(TASK GOAL) Please restate the data that follows, leaving every word in place.

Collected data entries
★ ★ ★ ★ ★ ★ ★
{"compound": "ordered Hg0.125Zn0.875S0.75Te0.25", "space_group": "P3m1", "system": "neutral vacant sulfur site (site 3 of 6), 48-atom cell, μ_i = μ_i(pure element)", "method": "PET-OMAD-S (machine-learned potential)", "formation energy [eV]": 1.25}
{"compound": "In2AlAs3", "space_group": "I-4m2", "system": "neutral vacant arsenic site (next to 4 In), 30-atom cell, μ_i = μ_i(pure element)", "method": "DFT-PBEsol", "remark": "doubtful", "formation energy [eV]": 2.23}
{"compound": "zinc blende indium(III) arsenide", "system": "neutral vacant indium site, supercell size: 32 atoms, chemical potential limit: In-rich", "method": "PBE+D3", "remark": "doubtful: it includes the strain energy of another functional's geometry", "formation energy [eV]": 3.47}
{"compound": "ordered Mg0.5Zn0.5O", "space_group": "R3m", "system": "neutral oxygen self-interstitial, 28-atom cell, μ_i = μ_i(pure element)", "method": "DFT-PBE", "formation energy [eV]": 1.45}
{"compound": "Li2CuS2", "space_group": "P-4m2", "system": "neutral vacant sulfur site, biaxially strained by -1.5% in the (001) plane (ordered-cell indices), supercell of 30 atoms, chemical potentials of the pure elements", "method": "PBE+D3(BJ)", "remark": "doubtful: it includes the strain energy of another functional's geometry", "formation energy [eV]": 1.42}
{"compound": "laffittite (AgHgAsS3)", "system": "neutral vacant mercury site, 36-atom cell, μ_i = μ_i(pure element)", "method": "PET-OMat-S+D3(BJ) (machine-learned potential)", "formation energy [eV]": 1.50}
{"compound": "ordered AlP0.2As0.6Sb0.2", "space_group": "R3m", "system": "neutral antimony-on-phosphorus antisite, 40-atom cell, μ_i = μ_i(pure element)", "method": "revPBE", "remark": "doubtful: it includes the strain energy of another functional's geometry", "formation energy [eV]": 1.39}
{"compound": "ordered Hf0.25Zr0.25Ti0.5Si2", "space_group": "Amm2", "system": "neutral vacant silicon site (site 4 of 6), 36-atom cell, μ_i = μ_i(pure element)", "method": "DFT-PBEsol", "formation energy [eV]": 1.70}
{"compound": "Zr3Si3N8", "space_group": "R3", "system": "neutral vacant nitrogen site (next to 3 Si), 28-atom cell, μ_i = μ_i(pure element)", "method": "MACE-MPA-0 (machine-learned potential)", "formation energy [eV]": 3.28}
{"compound": "LaRu2Si2", "space_group": "I4/mmm", "system": "neutral vacant ruthenium site, 25-atom cell, μ_i = μ_i(pure element)", "method": "DFT-PBEsol", "formation energy [eV]": 2.63}
{"compound": "SrIrP", "space_group": "P213", "system": "neutral P vacancy, 24-atom cell, from the pure elements", "method": "vdW-DF", "remark": "doubtful: it includes the strain energy of another functional's geometry", "formation energy [eV]": 3.16}
{"compound": "HfZrO4", "space_group": "P-4m2", "system": "neutral Hf interstitial, 24-atom cell, from the pure elements", "method": "PET-OMat-S (machine-learned potential)", "formation energy [eV]": 4.00}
★ ★ ★ ★ ★ ★ ★
(ANSWER BELOW)
{"compound": "ordered Hg0.125Zn0.875S0.75Te0.25", "space_group": "P3m1", "system": "neutral vacant sulfur site (site 3 of 6), 48-atom cell, μ_i = μ_i(pure element)", "method": "PET-OMAD-S (machine-learned potential)", "formation energy [eV]": 1.25}
{"compound": "In2AlAs3", "space_group": "I-4m2", "system": "neutral vacant arsenic site (next to 4 In), 30-atom cell, μ_i = μ_i(pure element)", "method": "DFT-PBEsol", "remark": "doubtful", "formation energy [eV]": 2.23}
{"compound": "zinc blende indium(III) arsenide", "system": "neutral vacant indium site, supercell size: 32 atoms, chemical potential limit: In-rich", "method": "PBE+D3", "remark": "doubtful: it includes the strain energy of another functional's geometry", "formation energy [eV]": 3.47}
{"compound": "ordered Mg0.5Zn0.5O", "space_group": "R3m", "system": "neutral oxygen self-interstitial, 28-atom cell, μ_i = μ_i(pure element)", "method": "DFT-PBE", "formation energy [eV]": 1.45}
{"compound": "Li2CuS2", "space_group": "P-4m2", "system": "neutral vacant sulfur site, biaxially strained by -1.5% in the (001) plane (ordered-cell indices), supercell of 30 atoms, chemical potentials of the pure elements", "method": "PBE+D3(BJ)", "remark": "doubtful: it includes the strain energy of another functional's geometry", "formation energy [eV]": 1.42}
{"compound": "laffittite (AgHgAsS3)", "system": "neutral vacant mercury site, 36-atom cell, μ_i = μ_i(pure element)", "method": "PET-OMat-S+D3(BJ) (machine-learned potential)", "formation energy [eV]": 1.50}
{"compound": "ordered AlP0.2As0.6Sb0.2", "space_group": "R3m", "system": "neutral antimony-on-phosphorus antisite, 40-atom cell, μ_i = μ_i(pure element)", "method": "revPBE", "remark": "doubtful: it includes the strain energy of another functional's geometry", "formation energy [eV]": 1.39}
{"compound": "ordered Hf0.25Zr0.25Ti0.5Si2", "space_group": "Amm2", "system": "neutral vacant silicon site (site 4 of 6), 36-atom cell, μ_i = μ_i(pure element)", "method": "DFT-PBEsol", "formation energy [eV]": 1.70}
{"compound": "Zr3Si3N8", "space_group": "R3", "system": "neutral vacant nitrogen site (next to 3 Si), 28-atom cell, μ_i = μ_i(pure element)", "method": "MACE-MPA-0 (machine-learned potential)", "formation energy [eV]": 3.28}
{"compound": "LaRu2Si2", "space_group": "I4/mmm", "system": "neutral vacant ruthenium site, 25-atom cell, μ_i = μ_i(pure element)", "method": "DFT-PBEsol", "formation energy [eV]": 2.63}
{"compound": "SrIrP", "space_group": "P213", "system": "neutral P vacancy, 24-atom cell, from the pure elements", "method": "vdW-DF", "remark": "doubtful: it includes the strain energy of another functional's geometry", "formation energy [eV]": 3.16}
{"compound": "HfZrO4", "space_group": "P-4m2", "system": "neutral Hf interstitial, 24-atom cell, from the pure elements", "method": "PET-OMat-S (machine-learned potential)", "formation energy [eV]": 4.00}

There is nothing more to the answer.